### About this task
The line that contains "rev-vdW-DF2//r2SCAN+rVV10] non-crystalline SiO₂" marks the end: retype the data below exactly from its first line through that line.
(Source data Opens)
Calculated properties

[transition-state theory on r2SCAN+rVV10] bare platinum(111), reaction Ru(tmm)(CO)3 → Ru(tmm)(CO)2* + CO* (Ru(tmm)(CO)3 = tricarbonyl(trimethylenemethane)ruthenium) at a full inhibitor layer of ethanol (bound by EtOH → C2H5O* + ½ H2; 4.2 per nm²), supercell area 1.67 nm², p_gas = 10 Pa (remark: not checked against measurements; from a constrained structure, not a true saddle; the reference layer relaxed to a lower form; the top may be a constrained point on the way into the layer; with estimated vibrations): lg(r_net / s⁻¹) per site, competing pathways excluded, T = 150 °C = -16.1, lg(r_net / s⁻¹) per site, competing pathways excluded, T = 250 °C = -13.4, lg(r_net / s⁻¹) per site, competing pathways excluded, T = 350 °C = -11.5
[transition-state theory on rev-vdW-DF2//r2SCAN+rVV10] non-crystalline SiO₂ with 4.1 surface OH groups per square nanometer, reaction Ru(chd)(CO)3 → Ru(chd)(CO)2* + CO (Ru(chd)(CO)3 = tricarbonyl(1,3-cyclohexadiene)ruthenium), supercell area 1.45 nm², p_gas = 10 Pa (remark: this method missed its lab check on sticking probabilities; a lower path may exist; one patch of a glass that a learned potential made; the slab has a lower form; with estimated vibrations): lg(r_net / s⁻¹) per site, competing pathways excluded, T = 150 °C = -12.8, lg(r_net / s⁻¹) per site, competing pathways excluded, T = 250 °C = -10.4, lg(r_net / s⁻¹) per site, competing pathways excluded, T = 350 °C = -8.8, lg(r_net / s⁻¹) per site, competing pathways excluded, T = 450 °C = -7.6
[transition-state theory on rev-vdW-DF2//r2SCAN+rVV10] bare TiN(100), reaction [C6H5S]* + Ru(tmm)(CO)3 → [C6H5S]Ru(tmm)(CO)2* + CO (Ru(tmm)(CO)3 = tricarbonyl(trimethylenemethane)ruthenium) at a full inhibitor layer of benzenethiol (bound by PhSH → C6H5S* + ½ H2; 2.8 per nm²), less one molecule per cell,, 1.78 nm² cell, gas at 10 Pa (remark: not checked against measurements; an unconfirmed saddle; its electronic state is in doubt; with estimated vibrations): lg(r_net / s⁻¹) per site, competing pathways excluded, T = 150 °C = -11.4, lg(r_net / s⁻¹) per site, competing pathways excluded, T = 250 °C = -9.7, lg(r_net / s⁻¹) per site, competing pathways excluded, T = 350 °C = -8.5
[transition-state theory on HSE06-D3(BJ)//r2SCAN+rVV10] amorphous HfO2 with 6.7 OH per nm², reaction O-H* + HfCl4 → O-HfCl3* + HCl at a full inhibitor layer of butanethiol (bound by BuSH + OH* → C4H9S* + H2O; 3.3 per nm²), less one molecule per cell,, 1.19 nm² cell, gas at 10 Pa (remark: not checked against measurements; an unconfirmed saddle; one patch of a glass that a learned potential made; the separated products may be too high; with estimated vibrations): lg(r_net / s⁻¹) per site, competing pathways excluded, T = 150 °C = 2.0, lg(r_net / s⁻¹) per site, competing pathways excluded, T = 250 °C = 3.9, lg(r_net / s⁻¹) per site, competing pathways excluded, T = 350 °C = 4.1
[transition-state theory on rev-vdW-DF2//r2SCAN+rVV10] non-crystalline Al₂O₃ with 7.2 surface OH groups per square nanometer, reaction MoO2Br2 → MoO2Br* + Br* at a full inhibitor layer of bis(dimethylamino)dimethylsilane (bound by SiMe2(NMe2)2 + H* → SiC4H12N* + C2H7N; 1.8 per nm²), less one molecule per cell,, supercell area 1.11 nm², p_gas = 10 Pa (remark: not checked against measurements; one patch of a glass that a learned potential made; the product can fall back, so it assumes a further step that takes 1 s; the slab has a lower form; with estimated vibrations): lg(r_net / s⁻¹) per site, competing pathways excluded, T = 250 °C = -7.5, lg(r_net / s⁻¹) per site, competing pathways excluded, T = 400 °C = -9.0, lg(r_net / s⁻¹) per site, competing pathways excluded, T = 550 °C = -9.9
[transition-state theory on optB88-vdW//r2SCAN+rVV10] bare tungsten(110), reaction Mo(CO)6 → Mo(CO)6* (between the inhibitors) at a full inhibitor layer of isopropanol (bound by iPrOH → C3H7O* + ½ H2; 4.0 per nm²), supercell area 1.48 nm², p_gas = 10 Pa (remark: not checked against measurements; from a constrained structure, not a true saddle; the inhibitors move aside, over an unknown barrier; the top may be a constrained point on the way into the layer; with estimated vibrations): lg(r_net / s⁻¹) per site, competing pathways excluded, T = 150 °C = -13.2, lg(r_net / s⁻¹) per site, competing pathways excluded, T = 250 °C = -11.1, lg(r_net / s⁻¹) per site, competing pathways excluded, T = 350 °C = -9.6
[transition-state theory on r2SCAN+rVV10] bare ruthenium(0001), reaction MoO2Cl2 → MoO2Cl2* (between the inhibitors) at a full inhibitor layer of trimethoxy(propyl)silane (bound by Si(nPr)(OMe)3 → SiC6H15O3* + ½ H2; 1.9 per nm²), supercell area 1.57 nm², p_gas = 10 Pa (remark: not checked against measurements; from a constrained structure, not a true saddle; the adsorbed precursor is ionized, so this holds only at about one per cell; the inhibitors move aside, over an unknown barrier; the product can fall back, so it assumes a further step that takes 1 s; the top may be a constrained point on the way into the layer; with estimated vibrations): lg(r_net / s⁻¹) per site, competing pathways excluded, T = 250 °C = 3.7, lg(r_net / s⁻¹) per site, competing pathways excluded, T = 400 °C = 1.3, lg(r_net / s⁻¹) per site, competing pathways excluded, T = 550 °C = -1.4
[transition-state theory on optB88-vdW//r2SCAN+rVV10] non-crystalline Ta₂O₅ with 4.7 surface OH groups per square nanometer, reaction [C2H5O]* + MoO2Cl2 → Cl* + [C2H5O]MoO2Cl at a full inhibitor layer of ethanol (bound by EtOH + OH* → C2H5O* + H2O; 4.7 per nm²), less one molecule per cell,, supercell area 1.27 nm², p_gas = 10 Pa (remark: not checked against measurements; in the adsorbed product the ligand only bridges to the surface; no saddle was found; one patch of a glass that a learned potential made; the products lie above the transition state; the slab has a lower form; with estimated vibrations): lg(r_net / s⁻¹) per site, competing pathways excluded, T = 250 °C = 3.6, lg(r_net / s⁻¹) per site, competing pathways excluded, T = 400 °C = 3.7, lg(r_net / s⁻¹) per site, competing pathways excluded, T = 550 °C = 3.4
[transition-state theory on optB88-vdW//r2SCAN+rVV10] bare molybdenum(110), reaction Mo(NtBu)2(NMe2)2 → Mo(NtBu)2(NMe2)* + NMe2* (Mo(NtBu)2(NMe2)2 = bis(tert-butylimido)bis(dimethylamido)molybdenum) at a full inhibitor layer of 3-hexyne (bound by hexyne → C6H9* + ½ H2; 3.3 per nm²), supercell area 1.54 nm², p_gas = 10 Pa (remark: not checked against measurements; from a constrained structure, not a true saddle; its electronic state is in doubt; the final products' energy is unknown; with estimated vibrations): lg(r_net / s⁻¹) per site, competing pathways excluded, T = 150 °C = -40.6, lg(r_net / s⁻¹) per site, competing pathways excluded, T = 250 °C = -34.3, lg(r_net / s⁻¹) per site, competing pathways excluded, T = 350 °C = -30.0
[transition-state theory on rev-vdW-DF2//r2SCAN+rVV10] NH₂/NH-terminated amorphous Si₃N₄ (4.3 NH₂/nm², 4.3 NH/nm²), reaction Ru(tmm)(CO)3 → Ru(tmm)(CO)2* + CO (Ru(tmm)(CO)3 = tricarbonyl(trimethylenemethane)ruthenium) at a full inhibitor layer of 2,2,6,6-tetramethyl-3,5-heptanedione (enol) (bound by Hthd + NH2* → C11H19O2* + NH3; 1.7 per nm²), supercell area 1.16 nm², p_gas = 10 Pa (remark: not checked against measurements; from a constrained structure, not a true saddle; its edge-sharing tetrahedra may be unusually reactive; one patch of a glass that a learned potential made; the final products' energy is unknown; the slab has a lower form; with estimated vibrations): lg(r_net / s⁻¹) per site, competing pathways excluded, T = 150 °C = -58.7, lg(r_net / s⁻¹) per site, competing pathways excluded, T = 250 °C = -47.5, lg(r_net / s⁻¹) per site, competing pathways excluded, T = 350 °C = -39.9
[transition-state theory on r2SCAN+rVV10] amorphous Si₂N₂O surface terminated with 1.7 NH₂, 3.4 OH and 3.4 NH groups per nm², reaction N-H* + Hf(NEtMe)4 → N-Hf(NEtMe)3* + HNEtMe (Hf(NEtMe)4 = tetrakis(ethylmethylamido)hafnium), supercell area 1.18 nm², p_gas = 10 Pa (remark: this method missed its lab check on sticking probabilities; crowded by its periodic images; its edge-sharing tetrahedra may be unusually reactive; one patch of a glass that a learned potential made; the slab has a lower form; with estimated vibrations): lg(r_net / s⁻¹) per site, competing pathways excluded, T = 150 °C = 1.4, lg(r_net / s⁻¹) per site, competing pathways excluded, T = 250 °C = -0.8, lg(r_net / s⁻¹) per site, competing pathways excluded, T = 350 °C = -2.2, lg(r_net / s⁻¹) per site, competing pathways excluded, T = 450 °C = -3.2
[transition-state theory on r2SCAN+rVV10] Cu₂O(100) with 5.6 bridging OH/nm² (model of native copper oxide), reaction O-H* + Mo(NtBu)2(NMe2)2 → O-Mo(NtBu)(NHtBu)(NMe2)2* (Mo(NtBu)2(NMe2)2 = bis(tert-butylimido)bis(dimethylamido)molybdenum), supercell area 1.43 nm², p_gas = 10 Pa (remark: this method missed its lab check on sticking probabilities; a higher saddle may lie on the way; an unconfirmed saddle; from a constrained structure, not a true saddle; the product can fall back, so it assumes a further step that takes 1 s; with estimated vibrations): lg(r_net / s⁻¹) per site, competing pathways excluded, T = 150 °C = 0.7, lg(r_net / s⁻¹) per site, competing pathways excluded, T = 250 °C = -3.1, lg(r_net / s⁻¹) per site, competing pathways excluded, T = 350 °C = -5.7, lg(r_net / s⁻¹) per site, competing pathways excluded, T = 450 °C = -7.6
[transition-state theory on optB88-vdW//r2SCAN+rVV10] (NH₂ + H)/Si(100)-(2×1) (1 NH₂ and 1 H per dimer, all NH₂ on the same side of the row), reaction Si-H* + SiMe3(NMe2) → Si-NMe2* + SiHMe3 (SiMe3(NMe2) = (dimethylamino)trimethylsilane), supercell area 1.18 nm², p_gas = 10 Pa (remark: r2SCAN+rVV10 missed its lab check on sticking probabilities; a higher saddle may lie on the way; an unconfirmed saddle; from a constrained structure, not a true saddle; with estimated vibrations): lg(r_net / s⁻¹) per site, competing pathways excluded, T = 150 °C = -14.8, lg(r_net / s⁻¹) per site, competing pathways excluded, T = 250 °C = -12.7, lg(r_net / s⁻¹) per site, competing pathways excluded, T = 350 °C = -11.2, lg(r_net / s⁻¹) per site, competing pathways excluded, T = 450 °C = -10.1
[transition-state theory on r2SCAN+rVV10] bare copper(111), reaction [C2H5O]* + Hf(OtBu)4 → OtBu* + [C2H5O]Hf(OtBu)3 (Hf(OtBu)4 = tetrakis(tert-butoxo)hafnium) at a full inhibitor layer of ethanol (bound by EtOH → C2H5O* + ½ H2; 4.7 per nm²), less one molecule per cell,, supercell area 1.48 nm², p_gas = 10 Pa (remark: not checked against measurements; from a constrained structure, not a true saddle; with estimated vibrations): lg(r_net / s⁻¹) per site, competing pathways excluded, T = 150 °C = -8.7, lg(r_net / s⁻¹) per site, competing pathways excluded, T = 250 °C = -7.9, lg(r_net / s⁻¹) per site, competing pathways excluded, T = 350 °C = -7.3
[transition-state theory on HSE06-D3(BJ)//r2SCAN+rVV10] non-crystalline TiO₂ with 4.1 surface OH groups per square nanometer, reaction O-[C4H12NSi]* + MoCl5 → O-MoCl4* + [C4H12NSi]Cl* at a full inhibitor layer of bis(dimethylamino)dimethylsilane (bound by SiMe2(NMe2)2 + H* → SiC4H12N* + C2H7N; 2.0 per nm²), less one molecule per cell,, supercell area 1.46 nm², p_gas = 10 Pa (remark: not checked against measurements; an unconfirmed saddle; one patch of a glass that a learned potential made; the product can fall back, so it assumes a further step that takes 1 s; with estimated vibrations): lg(r_net / s⁻¹) per site, competing pathways excluded, T = 250 °C = -5.2, lg(r_net / s⁻¹) per site, competing pathways excluded, T = 400 °C = -5.5, lg(r_net / s⁻¹) per site, competing pathways excluded, T = 550 °C = -7.0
(Source data Closes)
### Task output
Calculated properties

[transition-state theory on r2SCAN+rVV10] bare platinum(111), reaction Ru(tmm)(CO)3 → Ru(tmm)(CO)2* + CO* (Ru(tmm)(CO)3 = tricarbonyl(trimethylenemethane)ruthenium) at a full inhibitor layer of ethanol (bound by EtOH → C2H5O* + ½ H2; 4.2 per nm²), supercell area 1.67 nm², p_gas = 10 Pa (remark: not checked against measurements; from a constrained structure, not a true saddle; the reference layer relaxed to a lower form; the top may be a constrained point on the way into the layer; with estimated vibrations): lg(r_net / s⁻¹) per site, competing pathways excluded, T = 150 °C = -16.1, lg(r_net / s⁻¹) per site, competing pathways excluded, T = 250 °C = -13.4, lg(r_net / s⁻¹) per site, competing pathways excluded, T = 350 °C = -11.5
[transition-state theory on rev-vdW-DF2//r2SCAN+rVV10] non-crystalline SiO₂ with 4.1 surface OH groups per square nanometer, reaction Ru(chd)(CO)3 → Ru(chd)(CO)2* + CO (Ru(chd)(CO)3 = tricarbonyl(1,3-cyclohexadiene)ruthenium), supercell area 1.45 nm², p_gas = 10 Pa (remark: this method missed its lab check on sticking probabilities; a lower path may exist; one patch of a glass that a learned potential made; the slab has a lower form; with estimated vibrations): lg(r_net / s⁻¹) per site, competing pathways excluded, T = 150 °C = -12.8, lg(r_net / s⁻¹) per site, competing pathways excluded, T = 250 °C = -10.4, lg(r_net / s⁻¹) per site, competing pathways excluded, T = 350 °C = -8.8, lg(r_net / s⁻¹) per site, competing pathways excluded, T = 450 °C = -7.6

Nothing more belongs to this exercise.